Wherever a line in the data below holds "Debye", copy that line.

## Dataset entries
= = =

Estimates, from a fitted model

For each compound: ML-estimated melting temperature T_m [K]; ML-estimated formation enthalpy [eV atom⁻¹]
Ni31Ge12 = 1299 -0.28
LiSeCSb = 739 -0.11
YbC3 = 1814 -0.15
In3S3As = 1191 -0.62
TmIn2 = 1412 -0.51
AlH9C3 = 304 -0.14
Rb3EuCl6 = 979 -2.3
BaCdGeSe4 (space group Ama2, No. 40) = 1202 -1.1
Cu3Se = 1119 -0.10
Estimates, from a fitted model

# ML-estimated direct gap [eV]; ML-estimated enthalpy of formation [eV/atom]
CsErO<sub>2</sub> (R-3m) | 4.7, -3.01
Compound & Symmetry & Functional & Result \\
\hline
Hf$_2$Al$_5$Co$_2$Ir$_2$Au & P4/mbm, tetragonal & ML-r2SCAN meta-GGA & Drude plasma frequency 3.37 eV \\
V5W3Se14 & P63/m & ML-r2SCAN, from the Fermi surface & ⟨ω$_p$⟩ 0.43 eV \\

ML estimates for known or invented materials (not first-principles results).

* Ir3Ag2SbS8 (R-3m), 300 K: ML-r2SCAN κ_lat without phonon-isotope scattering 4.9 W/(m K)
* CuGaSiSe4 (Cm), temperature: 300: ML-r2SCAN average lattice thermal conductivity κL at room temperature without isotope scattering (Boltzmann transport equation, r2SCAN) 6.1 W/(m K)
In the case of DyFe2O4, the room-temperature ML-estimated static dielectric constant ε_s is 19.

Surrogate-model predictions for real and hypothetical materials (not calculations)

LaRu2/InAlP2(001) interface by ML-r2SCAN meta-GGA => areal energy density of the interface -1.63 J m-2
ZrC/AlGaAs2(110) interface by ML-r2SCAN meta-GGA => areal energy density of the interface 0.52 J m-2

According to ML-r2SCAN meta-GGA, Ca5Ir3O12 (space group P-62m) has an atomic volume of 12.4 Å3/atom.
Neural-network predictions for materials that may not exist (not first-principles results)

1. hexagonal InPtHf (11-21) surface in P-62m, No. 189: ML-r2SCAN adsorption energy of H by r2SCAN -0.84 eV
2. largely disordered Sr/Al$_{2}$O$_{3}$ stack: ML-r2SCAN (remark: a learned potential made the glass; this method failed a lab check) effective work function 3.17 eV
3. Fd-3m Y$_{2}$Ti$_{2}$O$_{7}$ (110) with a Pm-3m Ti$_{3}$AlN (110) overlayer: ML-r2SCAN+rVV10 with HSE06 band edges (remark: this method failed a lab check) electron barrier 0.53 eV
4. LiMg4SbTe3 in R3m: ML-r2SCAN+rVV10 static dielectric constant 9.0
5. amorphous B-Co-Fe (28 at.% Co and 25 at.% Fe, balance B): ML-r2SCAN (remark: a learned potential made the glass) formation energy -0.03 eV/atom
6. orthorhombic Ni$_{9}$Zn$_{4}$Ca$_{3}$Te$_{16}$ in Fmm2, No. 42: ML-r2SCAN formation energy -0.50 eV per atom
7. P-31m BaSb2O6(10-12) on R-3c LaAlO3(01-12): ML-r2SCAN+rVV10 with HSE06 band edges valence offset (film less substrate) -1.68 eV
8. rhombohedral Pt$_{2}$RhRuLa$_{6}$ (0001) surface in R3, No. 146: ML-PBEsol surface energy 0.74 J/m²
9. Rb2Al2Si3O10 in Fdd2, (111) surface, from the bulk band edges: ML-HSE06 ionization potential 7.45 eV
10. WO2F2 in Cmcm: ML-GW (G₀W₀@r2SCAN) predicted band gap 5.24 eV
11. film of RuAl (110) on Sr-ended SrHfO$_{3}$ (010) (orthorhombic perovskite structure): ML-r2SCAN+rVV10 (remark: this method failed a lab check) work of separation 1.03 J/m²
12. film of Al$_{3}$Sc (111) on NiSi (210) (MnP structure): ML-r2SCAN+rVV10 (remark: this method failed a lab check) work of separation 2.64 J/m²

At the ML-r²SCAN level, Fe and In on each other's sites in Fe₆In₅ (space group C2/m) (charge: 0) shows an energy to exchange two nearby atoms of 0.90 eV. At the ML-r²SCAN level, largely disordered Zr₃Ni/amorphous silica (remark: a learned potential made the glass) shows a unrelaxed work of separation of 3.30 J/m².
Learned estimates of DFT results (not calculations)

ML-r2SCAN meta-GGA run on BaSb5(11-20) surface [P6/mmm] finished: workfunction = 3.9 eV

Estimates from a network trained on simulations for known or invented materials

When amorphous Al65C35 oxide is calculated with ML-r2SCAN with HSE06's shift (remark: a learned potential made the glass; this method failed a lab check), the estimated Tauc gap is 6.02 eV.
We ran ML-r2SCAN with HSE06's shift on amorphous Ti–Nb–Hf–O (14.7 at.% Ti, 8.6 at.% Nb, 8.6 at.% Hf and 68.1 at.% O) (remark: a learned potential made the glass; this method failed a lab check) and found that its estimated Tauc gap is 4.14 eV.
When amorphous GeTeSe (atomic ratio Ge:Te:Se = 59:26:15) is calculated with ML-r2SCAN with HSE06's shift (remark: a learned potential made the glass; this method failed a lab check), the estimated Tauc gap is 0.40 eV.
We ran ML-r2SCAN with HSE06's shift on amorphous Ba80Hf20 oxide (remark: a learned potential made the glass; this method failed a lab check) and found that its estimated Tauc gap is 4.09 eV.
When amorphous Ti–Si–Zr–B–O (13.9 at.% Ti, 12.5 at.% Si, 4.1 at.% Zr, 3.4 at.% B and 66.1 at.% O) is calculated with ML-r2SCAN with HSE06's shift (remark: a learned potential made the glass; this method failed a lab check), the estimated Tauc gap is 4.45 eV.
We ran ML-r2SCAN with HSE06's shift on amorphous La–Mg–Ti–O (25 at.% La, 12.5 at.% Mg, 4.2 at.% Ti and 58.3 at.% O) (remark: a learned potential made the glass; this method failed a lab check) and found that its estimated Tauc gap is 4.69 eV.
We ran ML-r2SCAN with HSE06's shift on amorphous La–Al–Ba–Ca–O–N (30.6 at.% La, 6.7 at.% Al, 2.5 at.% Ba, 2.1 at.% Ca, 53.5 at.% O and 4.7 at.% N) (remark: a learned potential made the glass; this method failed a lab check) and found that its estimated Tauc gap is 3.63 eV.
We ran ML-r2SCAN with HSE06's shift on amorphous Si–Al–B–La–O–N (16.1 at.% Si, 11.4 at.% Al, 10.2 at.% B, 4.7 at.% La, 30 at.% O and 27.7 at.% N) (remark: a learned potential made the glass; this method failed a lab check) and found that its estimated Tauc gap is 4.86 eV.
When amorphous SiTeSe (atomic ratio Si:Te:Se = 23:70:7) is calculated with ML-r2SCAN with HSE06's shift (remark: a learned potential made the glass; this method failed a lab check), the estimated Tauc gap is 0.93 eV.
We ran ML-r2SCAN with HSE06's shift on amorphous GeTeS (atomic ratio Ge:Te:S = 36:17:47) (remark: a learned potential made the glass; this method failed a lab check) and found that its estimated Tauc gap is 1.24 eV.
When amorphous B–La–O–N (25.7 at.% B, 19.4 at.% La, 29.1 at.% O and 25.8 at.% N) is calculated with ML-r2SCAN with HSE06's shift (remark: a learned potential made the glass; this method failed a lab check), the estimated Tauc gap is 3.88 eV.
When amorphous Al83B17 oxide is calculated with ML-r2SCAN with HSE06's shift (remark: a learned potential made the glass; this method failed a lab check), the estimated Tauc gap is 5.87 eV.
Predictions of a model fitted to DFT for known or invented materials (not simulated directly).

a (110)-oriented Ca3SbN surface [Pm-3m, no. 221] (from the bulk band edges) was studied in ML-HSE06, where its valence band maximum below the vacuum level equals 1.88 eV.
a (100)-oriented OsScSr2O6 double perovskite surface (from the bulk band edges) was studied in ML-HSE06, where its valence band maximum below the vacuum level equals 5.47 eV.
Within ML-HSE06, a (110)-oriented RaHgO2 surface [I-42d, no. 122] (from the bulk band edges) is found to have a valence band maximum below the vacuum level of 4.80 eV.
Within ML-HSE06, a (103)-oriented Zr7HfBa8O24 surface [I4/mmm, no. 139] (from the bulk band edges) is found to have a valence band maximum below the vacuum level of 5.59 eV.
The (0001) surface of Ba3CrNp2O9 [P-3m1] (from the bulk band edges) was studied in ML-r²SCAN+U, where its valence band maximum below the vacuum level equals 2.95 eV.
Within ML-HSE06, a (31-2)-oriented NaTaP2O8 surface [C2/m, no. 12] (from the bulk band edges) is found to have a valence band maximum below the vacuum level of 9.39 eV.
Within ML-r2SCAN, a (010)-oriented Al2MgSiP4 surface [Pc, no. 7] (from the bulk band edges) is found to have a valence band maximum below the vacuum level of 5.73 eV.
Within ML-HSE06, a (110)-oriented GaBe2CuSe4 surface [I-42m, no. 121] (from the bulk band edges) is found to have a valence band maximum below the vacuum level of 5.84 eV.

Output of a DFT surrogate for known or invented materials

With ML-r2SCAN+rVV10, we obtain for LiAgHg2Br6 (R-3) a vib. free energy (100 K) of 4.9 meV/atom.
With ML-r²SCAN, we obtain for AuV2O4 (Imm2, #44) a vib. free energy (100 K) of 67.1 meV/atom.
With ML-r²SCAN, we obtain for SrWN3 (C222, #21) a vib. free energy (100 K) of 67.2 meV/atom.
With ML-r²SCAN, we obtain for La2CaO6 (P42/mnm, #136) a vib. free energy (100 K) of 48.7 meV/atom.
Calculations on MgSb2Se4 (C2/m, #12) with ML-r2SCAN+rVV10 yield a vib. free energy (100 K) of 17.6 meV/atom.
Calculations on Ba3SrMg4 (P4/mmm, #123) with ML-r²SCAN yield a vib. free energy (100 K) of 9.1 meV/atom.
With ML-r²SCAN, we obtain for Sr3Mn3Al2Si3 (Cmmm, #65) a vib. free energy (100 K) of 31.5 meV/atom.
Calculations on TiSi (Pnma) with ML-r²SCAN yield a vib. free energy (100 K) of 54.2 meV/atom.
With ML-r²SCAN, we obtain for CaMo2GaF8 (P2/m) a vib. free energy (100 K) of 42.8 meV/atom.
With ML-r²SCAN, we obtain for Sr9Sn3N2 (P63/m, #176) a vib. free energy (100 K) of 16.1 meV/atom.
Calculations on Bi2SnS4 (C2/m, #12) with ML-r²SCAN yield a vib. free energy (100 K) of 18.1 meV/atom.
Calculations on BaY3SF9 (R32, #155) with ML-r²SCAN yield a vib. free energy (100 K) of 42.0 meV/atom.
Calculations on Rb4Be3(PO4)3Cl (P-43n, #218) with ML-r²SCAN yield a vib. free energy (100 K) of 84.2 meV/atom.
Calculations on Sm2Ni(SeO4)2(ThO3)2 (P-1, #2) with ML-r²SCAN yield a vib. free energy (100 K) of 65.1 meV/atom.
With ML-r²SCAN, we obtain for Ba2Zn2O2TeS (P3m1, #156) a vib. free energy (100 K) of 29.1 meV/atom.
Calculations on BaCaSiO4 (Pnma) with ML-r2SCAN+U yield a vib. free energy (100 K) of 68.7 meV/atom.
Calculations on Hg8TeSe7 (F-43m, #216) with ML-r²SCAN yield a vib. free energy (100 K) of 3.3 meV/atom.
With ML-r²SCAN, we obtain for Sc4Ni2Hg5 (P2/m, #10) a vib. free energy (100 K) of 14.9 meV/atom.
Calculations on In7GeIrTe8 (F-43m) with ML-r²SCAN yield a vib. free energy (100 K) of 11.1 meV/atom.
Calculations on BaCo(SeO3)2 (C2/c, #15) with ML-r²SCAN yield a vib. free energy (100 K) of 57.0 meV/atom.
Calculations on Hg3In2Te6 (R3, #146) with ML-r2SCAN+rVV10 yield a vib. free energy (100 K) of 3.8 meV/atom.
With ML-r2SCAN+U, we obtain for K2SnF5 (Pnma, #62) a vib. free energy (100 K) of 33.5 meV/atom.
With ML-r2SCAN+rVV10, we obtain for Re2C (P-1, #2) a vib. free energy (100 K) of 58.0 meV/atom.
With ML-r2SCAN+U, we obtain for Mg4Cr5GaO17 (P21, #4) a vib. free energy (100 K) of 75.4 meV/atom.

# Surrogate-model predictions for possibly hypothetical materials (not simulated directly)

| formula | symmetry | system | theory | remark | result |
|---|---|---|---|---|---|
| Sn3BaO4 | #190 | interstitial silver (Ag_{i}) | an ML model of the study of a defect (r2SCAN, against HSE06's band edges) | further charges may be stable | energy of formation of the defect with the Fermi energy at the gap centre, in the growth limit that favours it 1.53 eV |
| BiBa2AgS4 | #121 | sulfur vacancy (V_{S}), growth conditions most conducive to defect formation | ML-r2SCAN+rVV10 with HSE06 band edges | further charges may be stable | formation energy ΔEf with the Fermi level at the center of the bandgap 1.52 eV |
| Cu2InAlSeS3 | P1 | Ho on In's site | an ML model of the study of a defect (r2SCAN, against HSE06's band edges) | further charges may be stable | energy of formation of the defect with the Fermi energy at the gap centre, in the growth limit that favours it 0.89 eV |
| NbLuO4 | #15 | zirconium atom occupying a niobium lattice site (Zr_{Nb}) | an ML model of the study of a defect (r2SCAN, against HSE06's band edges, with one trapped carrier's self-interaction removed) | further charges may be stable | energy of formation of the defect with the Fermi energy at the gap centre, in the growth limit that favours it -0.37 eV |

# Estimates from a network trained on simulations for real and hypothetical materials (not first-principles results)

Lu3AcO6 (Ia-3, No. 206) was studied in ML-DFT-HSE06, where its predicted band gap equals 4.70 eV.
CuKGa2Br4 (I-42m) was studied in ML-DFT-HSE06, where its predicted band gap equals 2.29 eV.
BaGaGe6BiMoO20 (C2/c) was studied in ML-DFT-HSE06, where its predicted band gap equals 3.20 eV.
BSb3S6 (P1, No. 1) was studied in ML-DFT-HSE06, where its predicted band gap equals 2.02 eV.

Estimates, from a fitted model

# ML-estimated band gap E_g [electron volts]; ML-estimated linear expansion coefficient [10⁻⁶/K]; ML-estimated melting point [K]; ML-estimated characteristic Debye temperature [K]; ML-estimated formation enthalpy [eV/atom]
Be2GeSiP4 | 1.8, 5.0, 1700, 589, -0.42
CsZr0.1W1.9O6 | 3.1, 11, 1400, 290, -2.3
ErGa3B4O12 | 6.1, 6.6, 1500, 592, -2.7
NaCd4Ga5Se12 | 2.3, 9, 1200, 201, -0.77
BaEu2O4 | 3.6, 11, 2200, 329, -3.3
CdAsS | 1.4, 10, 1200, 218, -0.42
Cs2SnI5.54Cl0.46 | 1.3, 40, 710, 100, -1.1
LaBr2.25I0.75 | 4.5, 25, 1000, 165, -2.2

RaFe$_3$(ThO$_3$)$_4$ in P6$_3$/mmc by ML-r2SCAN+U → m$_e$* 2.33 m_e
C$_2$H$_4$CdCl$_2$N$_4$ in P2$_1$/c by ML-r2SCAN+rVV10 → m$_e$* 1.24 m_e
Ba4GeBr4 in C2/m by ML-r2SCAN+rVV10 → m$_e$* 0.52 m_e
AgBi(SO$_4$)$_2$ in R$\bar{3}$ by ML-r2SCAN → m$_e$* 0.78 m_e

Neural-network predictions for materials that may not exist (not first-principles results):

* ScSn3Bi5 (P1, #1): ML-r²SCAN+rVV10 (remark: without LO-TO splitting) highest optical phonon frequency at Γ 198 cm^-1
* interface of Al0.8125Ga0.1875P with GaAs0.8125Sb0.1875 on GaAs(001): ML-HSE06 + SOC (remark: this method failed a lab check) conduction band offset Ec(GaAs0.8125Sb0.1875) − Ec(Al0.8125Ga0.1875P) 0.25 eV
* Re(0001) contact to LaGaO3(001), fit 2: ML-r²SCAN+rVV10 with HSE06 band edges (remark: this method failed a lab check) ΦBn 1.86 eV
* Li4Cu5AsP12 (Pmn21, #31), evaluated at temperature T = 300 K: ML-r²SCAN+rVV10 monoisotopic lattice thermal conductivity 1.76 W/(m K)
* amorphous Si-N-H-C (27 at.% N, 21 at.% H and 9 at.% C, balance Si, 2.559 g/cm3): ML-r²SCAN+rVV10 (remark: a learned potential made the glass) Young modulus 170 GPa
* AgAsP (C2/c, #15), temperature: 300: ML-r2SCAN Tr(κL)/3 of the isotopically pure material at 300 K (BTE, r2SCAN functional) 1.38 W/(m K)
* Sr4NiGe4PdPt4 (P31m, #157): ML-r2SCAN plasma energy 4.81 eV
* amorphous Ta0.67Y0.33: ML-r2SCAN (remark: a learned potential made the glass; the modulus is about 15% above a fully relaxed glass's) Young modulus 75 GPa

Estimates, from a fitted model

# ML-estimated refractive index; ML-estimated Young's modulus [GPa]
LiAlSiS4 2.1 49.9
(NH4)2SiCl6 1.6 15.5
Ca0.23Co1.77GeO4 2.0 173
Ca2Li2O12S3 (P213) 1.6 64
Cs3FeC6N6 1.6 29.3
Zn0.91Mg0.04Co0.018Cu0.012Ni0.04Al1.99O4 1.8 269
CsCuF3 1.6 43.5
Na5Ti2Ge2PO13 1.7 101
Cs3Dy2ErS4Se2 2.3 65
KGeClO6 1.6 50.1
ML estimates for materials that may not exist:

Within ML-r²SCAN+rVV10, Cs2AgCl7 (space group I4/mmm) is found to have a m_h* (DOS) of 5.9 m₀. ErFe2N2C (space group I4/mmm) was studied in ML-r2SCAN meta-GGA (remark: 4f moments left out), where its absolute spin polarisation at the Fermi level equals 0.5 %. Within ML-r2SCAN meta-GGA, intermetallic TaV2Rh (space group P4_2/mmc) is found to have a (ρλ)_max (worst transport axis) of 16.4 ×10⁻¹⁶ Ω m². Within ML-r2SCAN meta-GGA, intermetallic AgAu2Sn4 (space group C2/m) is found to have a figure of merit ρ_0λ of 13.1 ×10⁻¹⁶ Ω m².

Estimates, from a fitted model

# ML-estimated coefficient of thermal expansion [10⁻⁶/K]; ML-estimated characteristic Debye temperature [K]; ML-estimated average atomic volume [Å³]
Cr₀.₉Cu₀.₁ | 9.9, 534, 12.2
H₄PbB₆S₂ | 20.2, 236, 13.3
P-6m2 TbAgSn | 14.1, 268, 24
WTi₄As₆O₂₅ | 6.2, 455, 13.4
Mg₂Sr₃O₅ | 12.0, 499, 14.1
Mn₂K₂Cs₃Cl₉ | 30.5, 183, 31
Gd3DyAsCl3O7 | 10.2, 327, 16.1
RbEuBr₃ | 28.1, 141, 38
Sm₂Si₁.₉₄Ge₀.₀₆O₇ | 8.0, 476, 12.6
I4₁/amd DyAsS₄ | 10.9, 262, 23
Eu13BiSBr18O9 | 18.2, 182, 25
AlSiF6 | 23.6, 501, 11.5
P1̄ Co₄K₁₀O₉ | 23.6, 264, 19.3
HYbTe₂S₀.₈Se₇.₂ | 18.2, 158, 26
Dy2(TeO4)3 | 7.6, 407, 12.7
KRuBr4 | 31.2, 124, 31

= = =

## Your response
# ML-estimated band gap E_g [electron volts]; ML-estimated linear expansion coefficient [10⁻⁶/K]; ML-estimated melting point [K]; ML-estimated characteristic Debye temperature [K]; ML-estimated formation enthalpy [eV/atom]
# ML-estimated coefficient of thermal expansion [10⁻⁶/K]; ML-estimated characteristic Debye temperature [K]; ML-estimated average atomic volume [Å³]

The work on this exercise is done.